**Your instructions**
A line below contains "Q: What does ML-r2SCAN give for crystalline", and a later one contains "Answer: effective work function 3.76 eV". Repeat both, with every line between them, exactly.

........

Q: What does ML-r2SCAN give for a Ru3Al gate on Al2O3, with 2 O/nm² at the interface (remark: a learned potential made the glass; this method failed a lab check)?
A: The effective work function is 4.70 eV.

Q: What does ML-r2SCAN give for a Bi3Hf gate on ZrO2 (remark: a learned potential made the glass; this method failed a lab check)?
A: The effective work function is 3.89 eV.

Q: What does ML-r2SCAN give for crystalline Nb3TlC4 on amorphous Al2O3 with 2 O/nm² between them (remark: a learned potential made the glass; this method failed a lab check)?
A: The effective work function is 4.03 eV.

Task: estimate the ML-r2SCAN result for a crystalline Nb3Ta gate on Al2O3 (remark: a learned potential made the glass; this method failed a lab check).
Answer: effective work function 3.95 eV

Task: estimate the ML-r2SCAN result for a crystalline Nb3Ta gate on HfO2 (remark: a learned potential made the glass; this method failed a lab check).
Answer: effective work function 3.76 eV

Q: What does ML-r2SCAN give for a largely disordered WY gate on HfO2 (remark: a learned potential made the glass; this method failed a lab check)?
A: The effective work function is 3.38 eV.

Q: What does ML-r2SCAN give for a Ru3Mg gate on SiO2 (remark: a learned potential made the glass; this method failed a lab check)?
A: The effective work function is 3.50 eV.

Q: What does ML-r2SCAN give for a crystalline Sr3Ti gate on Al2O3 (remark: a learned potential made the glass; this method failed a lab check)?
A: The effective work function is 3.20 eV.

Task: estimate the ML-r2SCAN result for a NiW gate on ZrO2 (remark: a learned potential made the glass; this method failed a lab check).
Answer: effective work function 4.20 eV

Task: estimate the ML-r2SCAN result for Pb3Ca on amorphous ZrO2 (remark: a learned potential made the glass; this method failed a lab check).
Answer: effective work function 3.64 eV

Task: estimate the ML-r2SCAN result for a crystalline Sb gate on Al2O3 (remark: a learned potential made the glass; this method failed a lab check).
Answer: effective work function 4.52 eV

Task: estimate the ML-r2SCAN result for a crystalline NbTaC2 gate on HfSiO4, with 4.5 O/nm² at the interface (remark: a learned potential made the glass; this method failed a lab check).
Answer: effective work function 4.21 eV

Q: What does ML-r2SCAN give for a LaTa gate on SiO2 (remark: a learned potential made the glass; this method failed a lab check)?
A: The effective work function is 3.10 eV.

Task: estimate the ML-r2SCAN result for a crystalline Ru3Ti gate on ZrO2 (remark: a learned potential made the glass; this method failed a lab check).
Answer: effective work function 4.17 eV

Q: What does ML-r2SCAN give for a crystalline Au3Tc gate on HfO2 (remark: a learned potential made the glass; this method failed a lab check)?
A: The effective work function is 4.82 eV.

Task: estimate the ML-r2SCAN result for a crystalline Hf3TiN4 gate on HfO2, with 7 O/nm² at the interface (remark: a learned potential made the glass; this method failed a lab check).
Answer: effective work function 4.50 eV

........

**Answer for this exercise**
Q: What does ML-r2SCAN give for crystalline Nb3TlC4 on amorphous Al2O3 with 2 O/nm² between them (remark: a learned potential made the glass; this method failed a lab check)?
A: The effective work function is 4.03 eV.

Task: estimate the ML-r2SCAN result for a crystalline Nb3Ta gate on Al2O3 (remark: a learned potential made the glass; this method failed a lab check).
Answer: effective work function 3.95 eV

Task: estimate the ML-r2SCAN result for a crystalline Nb3Ta gate on HfO2 (remark: a learned potential made the glass; this method failed a lab check).
Answer: effective work function 3.76 eV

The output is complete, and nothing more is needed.